* WHAT THE TASK REQUIRES
From the records below, set down exactly the lines starting with the line that contains "We ran ML-r2SCAN+rVV10 on Ca6Si3Ge2As7" and going on through the line that contains "We ran ML-r2SCAN on a". Nothing else is wanted.
*** Block opens ***
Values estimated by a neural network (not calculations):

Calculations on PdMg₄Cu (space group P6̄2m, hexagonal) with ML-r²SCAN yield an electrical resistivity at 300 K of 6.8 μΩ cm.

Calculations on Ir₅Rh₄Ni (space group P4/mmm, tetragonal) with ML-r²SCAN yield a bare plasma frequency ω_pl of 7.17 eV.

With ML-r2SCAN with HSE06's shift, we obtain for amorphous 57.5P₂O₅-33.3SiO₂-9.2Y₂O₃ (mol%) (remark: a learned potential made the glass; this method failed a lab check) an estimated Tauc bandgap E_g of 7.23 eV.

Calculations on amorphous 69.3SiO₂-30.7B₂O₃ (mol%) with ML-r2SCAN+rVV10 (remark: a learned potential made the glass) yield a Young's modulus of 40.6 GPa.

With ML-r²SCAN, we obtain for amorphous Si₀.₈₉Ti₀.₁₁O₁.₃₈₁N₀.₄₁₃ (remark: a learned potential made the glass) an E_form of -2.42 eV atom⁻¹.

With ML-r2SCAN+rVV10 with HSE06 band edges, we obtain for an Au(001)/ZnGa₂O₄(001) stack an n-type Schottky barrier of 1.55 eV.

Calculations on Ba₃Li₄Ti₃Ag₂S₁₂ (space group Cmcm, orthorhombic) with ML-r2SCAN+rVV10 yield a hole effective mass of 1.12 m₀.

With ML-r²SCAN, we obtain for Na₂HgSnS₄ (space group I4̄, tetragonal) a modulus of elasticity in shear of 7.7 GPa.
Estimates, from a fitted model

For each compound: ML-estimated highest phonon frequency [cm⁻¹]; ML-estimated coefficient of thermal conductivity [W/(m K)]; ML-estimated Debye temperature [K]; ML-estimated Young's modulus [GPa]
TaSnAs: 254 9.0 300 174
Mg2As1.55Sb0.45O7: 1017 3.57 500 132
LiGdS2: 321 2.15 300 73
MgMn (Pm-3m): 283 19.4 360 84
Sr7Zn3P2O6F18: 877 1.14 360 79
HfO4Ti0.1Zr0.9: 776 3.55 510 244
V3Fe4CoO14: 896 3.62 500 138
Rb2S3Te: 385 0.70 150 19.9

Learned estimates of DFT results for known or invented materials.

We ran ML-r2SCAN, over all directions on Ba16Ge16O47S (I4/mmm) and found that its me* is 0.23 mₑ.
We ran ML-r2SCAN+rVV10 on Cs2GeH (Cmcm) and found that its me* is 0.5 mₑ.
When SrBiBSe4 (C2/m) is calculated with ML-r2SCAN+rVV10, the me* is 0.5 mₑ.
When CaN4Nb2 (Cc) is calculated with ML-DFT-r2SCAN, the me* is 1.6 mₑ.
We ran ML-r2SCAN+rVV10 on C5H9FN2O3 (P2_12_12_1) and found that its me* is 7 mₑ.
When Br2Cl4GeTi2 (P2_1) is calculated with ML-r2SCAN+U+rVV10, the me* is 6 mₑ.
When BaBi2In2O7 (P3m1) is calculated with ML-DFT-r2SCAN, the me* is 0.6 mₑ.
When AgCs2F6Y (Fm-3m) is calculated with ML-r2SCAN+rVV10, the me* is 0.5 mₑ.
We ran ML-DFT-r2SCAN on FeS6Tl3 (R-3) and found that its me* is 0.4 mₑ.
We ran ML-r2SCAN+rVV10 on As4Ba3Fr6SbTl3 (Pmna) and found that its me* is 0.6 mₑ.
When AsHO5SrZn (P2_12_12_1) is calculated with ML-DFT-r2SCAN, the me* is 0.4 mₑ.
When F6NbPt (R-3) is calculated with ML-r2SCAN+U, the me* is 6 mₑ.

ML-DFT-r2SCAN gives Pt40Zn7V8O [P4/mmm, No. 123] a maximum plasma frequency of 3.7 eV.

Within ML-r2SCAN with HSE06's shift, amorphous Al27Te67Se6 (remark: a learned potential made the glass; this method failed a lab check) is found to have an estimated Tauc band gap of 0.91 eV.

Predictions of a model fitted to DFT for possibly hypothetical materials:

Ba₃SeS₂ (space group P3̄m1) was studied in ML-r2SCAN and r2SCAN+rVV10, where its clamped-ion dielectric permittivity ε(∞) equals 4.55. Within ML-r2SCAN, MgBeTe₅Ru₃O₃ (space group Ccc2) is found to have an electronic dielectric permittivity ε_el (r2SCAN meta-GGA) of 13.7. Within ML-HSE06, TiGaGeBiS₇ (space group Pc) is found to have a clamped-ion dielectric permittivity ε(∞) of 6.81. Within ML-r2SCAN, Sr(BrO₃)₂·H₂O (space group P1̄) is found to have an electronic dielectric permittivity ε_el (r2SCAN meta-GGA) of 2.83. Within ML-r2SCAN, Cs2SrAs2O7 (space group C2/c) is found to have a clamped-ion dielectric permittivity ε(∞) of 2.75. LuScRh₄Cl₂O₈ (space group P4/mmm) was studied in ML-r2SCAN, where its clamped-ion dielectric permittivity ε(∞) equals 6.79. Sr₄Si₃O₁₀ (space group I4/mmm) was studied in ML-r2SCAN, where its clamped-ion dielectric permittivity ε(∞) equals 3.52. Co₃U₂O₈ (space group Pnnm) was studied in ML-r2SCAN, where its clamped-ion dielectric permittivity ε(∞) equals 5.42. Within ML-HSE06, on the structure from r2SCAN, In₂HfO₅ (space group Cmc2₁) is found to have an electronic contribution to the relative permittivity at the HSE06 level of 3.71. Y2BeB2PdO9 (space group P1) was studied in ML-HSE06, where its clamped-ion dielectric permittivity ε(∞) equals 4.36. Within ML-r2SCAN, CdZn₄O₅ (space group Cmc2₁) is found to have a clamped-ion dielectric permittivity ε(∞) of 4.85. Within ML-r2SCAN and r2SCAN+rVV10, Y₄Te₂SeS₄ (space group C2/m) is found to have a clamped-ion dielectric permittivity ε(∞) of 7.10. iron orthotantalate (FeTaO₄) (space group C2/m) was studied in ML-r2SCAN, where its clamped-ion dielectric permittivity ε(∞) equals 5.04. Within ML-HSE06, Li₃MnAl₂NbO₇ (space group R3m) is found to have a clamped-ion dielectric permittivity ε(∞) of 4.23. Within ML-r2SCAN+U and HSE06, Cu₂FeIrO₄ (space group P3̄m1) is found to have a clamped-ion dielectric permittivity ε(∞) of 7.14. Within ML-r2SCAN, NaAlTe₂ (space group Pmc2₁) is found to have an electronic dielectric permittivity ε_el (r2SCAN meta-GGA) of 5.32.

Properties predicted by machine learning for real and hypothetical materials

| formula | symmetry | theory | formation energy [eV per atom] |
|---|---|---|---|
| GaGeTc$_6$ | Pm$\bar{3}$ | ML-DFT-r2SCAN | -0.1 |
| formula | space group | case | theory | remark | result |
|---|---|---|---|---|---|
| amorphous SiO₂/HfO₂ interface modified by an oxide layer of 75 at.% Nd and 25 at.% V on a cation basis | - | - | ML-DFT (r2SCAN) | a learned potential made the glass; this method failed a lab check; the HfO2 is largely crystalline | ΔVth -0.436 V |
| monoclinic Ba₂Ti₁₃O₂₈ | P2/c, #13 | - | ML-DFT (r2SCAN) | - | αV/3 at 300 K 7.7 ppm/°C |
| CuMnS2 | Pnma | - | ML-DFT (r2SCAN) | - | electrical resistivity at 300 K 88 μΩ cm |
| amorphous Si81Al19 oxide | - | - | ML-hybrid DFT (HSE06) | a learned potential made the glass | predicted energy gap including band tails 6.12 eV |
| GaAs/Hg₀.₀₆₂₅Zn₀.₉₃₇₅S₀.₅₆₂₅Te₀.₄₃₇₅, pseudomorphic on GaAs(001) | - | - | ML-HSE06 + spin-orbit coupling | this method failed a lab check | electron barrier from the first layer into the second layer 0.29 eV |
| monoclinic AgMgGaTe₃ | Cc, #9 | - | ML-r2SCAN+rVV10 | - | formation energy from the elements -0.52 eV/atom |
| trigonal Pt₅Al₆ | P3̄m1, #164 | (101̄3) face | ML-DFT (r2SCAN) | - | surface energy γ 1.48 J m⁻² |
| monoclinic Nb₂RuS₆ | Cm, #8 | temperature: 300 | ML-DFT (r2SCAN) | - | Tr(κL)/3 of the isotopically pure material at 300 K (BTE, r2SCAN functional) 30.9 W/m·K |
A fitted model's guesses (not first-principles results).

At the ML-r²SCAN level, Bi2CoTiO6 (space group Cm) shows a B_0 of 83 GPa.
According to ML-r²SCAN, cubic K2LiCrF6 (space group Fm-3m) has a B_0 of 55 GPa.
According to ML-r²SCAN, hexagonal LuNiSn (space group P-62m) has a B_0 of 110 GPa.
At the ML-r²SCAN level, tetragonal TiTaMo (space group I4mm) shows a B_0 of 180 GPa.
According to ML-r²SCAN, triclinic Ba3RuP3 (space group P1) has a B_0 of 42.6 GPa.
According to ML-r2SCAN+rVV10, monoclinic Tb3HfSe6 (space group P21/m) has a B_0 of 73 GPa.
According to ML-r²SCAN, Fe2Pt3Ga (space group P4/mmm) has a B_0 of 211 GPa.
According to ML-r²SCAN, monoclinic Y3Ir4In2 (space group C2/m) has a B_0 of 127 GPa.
*** Block closes ***
*** Block opens ***
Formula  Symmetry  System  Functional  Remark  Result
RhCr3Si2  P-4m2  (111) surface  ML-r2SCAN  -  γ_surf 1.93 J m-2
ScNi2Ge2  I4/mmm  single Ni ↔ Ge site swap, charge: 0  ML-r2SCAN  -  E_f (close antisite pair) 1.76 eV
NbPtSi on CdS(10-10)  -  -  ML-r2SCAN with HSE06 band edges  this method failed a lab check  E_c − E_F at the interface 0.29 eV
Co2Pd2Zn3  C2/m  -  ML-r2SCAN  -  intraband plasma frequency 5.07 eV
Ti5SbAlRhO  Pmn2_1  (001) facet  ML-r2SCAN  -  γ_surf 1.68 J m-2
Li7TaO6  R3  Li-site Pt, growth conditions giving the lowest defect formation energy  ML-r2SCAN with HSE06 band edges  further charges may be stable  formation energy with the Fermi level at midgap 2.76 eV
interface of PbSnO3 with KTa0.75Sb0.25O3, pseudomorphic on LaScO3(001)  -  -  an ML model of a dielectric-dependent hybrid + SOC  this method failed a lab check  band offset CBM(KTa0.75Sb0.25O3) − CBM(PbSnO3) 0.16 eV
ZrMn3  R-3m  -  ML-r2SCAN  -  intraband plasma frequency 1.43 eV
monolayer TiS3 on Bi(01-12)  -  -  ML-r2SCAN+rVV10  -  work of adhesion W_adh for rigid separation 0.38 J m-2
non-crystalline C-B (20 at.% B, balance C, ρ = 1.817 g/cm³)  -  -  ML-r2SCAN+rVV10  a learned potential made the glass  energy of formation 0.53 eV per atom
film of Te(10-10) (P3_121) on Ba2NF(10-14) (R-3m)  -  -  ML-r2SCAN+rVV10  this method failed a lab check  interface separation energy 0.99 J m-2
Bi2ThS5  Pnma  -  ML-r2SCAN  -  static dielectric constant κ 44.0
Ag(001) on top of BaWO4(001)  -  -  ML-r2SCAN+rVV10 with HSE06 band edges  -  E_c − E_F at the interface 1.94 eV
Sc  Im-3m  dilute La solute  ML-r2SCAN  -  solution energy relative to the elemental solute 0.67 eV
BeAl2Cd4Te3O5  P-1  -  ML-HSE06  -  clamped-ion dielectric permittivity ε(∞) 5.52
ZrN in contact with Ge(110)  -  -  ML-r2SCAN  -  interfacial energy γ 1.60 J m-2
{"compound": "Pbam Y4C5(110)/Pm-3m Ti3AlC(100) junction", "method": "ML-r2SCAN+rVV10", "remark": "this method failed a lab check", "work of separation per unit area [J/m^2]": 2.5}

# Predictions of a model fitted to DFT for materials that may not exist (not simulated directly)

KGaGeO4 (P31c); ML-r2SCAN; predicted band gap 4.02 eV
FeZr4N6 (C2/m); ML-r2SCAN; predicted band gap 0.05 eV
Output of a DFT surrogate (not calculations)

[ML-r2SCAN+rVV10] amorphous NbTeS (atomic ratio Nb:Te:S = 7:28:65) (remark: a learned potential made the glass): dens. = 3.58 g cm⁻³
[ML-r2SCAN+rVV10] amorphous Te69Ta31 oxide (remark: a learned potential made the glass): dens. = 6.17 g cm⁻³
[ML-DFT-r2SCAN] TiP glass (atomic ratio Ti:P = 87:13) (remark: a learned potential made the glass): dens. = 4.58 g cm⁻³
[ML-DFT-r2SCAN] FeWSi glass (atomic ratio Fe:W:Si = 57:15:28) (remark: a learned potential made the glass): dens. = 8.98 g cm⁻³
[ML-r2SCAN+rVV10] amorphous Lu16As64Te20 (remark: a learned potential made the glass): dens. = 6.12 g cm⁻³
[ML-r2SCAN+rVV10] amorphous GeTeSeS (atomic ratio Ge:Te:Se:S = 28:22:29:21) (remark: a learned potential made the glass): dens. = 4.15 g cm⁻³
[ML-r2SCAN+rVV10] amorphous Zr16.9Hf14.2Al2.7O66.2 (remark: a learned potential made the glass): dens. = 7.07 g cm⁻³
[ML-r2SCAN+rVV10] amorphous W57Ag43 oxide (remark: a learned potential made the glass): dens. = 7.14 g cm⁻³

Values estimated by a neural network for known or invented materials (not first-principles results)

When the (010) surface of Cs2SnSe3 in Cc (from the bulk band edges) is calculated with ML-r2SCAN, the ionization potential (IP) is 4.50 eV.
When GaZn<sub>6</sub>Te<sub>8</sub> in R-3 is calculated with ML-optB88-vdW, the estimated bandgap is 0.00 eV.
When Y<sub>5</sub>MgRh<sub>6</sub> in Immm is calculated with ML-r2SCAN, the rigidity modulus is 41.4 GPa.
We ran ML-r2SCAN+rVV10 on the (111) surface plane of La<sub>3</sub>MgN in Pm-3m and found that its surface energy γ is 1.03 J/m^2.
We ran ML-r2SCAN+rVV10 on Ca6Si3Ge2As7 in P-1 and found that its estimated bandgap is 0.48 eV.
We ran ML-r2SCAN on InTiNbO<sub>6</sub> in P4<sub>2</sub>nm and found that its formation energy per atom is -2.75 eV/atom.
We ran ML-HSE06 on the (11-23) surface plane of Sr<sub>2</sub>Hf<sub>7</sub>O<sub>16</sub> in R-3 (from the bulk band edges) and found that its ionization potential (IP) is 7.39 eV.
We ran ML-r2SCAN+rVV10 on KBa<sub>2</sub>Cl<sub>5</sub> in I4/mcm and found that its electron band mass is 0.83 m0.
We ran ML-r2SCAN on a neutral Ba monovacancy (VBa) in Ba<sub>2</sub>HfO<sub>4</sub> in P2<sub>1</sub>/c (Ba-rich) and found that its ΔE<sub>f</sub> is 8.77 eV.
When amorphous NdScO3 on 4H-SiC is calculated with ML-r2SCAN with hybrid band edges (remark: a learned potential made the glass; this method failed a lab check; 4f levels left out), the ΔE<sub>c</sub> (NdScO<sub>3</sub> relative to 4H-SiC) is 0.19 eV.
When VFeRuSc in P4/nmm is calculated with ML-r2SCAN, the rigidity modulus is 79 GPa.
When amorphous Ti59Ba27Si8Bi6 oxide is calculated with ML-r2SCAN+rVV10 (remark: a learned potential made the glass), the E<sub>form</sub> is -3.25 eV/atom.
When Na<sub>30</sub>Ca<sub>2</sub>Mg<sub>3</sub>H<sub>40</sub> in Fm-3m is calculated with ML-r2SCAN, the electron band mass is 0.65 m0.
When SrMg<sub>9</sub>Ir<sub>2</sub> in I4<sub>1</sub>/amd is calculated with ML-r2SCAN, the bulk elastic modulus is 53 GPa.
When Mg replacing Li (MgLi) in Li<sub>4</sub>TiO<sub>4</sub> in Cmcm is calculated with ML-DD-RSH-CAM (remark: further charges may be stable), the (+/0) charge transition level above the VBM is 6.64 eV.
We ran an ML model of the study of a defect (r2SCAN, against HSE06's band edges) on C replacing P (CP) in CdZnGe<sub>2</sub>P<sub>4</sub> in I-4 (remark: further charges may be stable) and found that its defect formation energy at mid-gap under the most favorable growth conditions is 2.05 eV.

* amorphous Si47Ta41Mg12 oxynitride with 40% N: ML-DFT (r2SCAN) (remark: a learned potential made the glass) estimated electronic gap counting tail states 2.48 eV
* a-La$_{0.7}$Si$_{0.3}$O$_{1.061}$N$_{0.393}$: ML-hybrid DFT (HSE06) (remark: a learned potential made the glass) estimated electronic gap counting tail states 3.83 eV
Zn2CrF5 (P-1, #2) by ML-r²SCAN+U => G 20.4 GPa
*** Block closes ***
* WRITTEN ANSWER
We ran ML-r2SCAN+rVV10 on Ca6Si3Ge2As7 in P-1 and found that its estimated bandgap is 0.48 eV.
We ran ML-r2SCAN on InTiNbO<sub>6</sub> in P4<sub>2</sub>nm and found that its formation energy per atom is -2.75 eV/atom.
We ran ML-HSE06 on the (11-23) surface plane of Sr<sub>2</sub>Hf<sub>7</sub>O<sub>16</sub> in R-3 (from the bulk band edges) and found that its ionization potential (IP) is 7.39 eV.
We ran ML-r2SCAN+rVV10 on KBa<sub>2</sub>Cl<sub>5</sub> in I4/mcm and found that its electron band mass is 0.83 m0.
We ran ML-r2SCAN on a neutral Ba monovacancy (VBa) in Ba<sub>2</sub>HfO<sub>4</sub> in P2<sub>1</sub>/c (Ba-rich) and found that its ΔE<sub>f</sub> is 8.77 eV.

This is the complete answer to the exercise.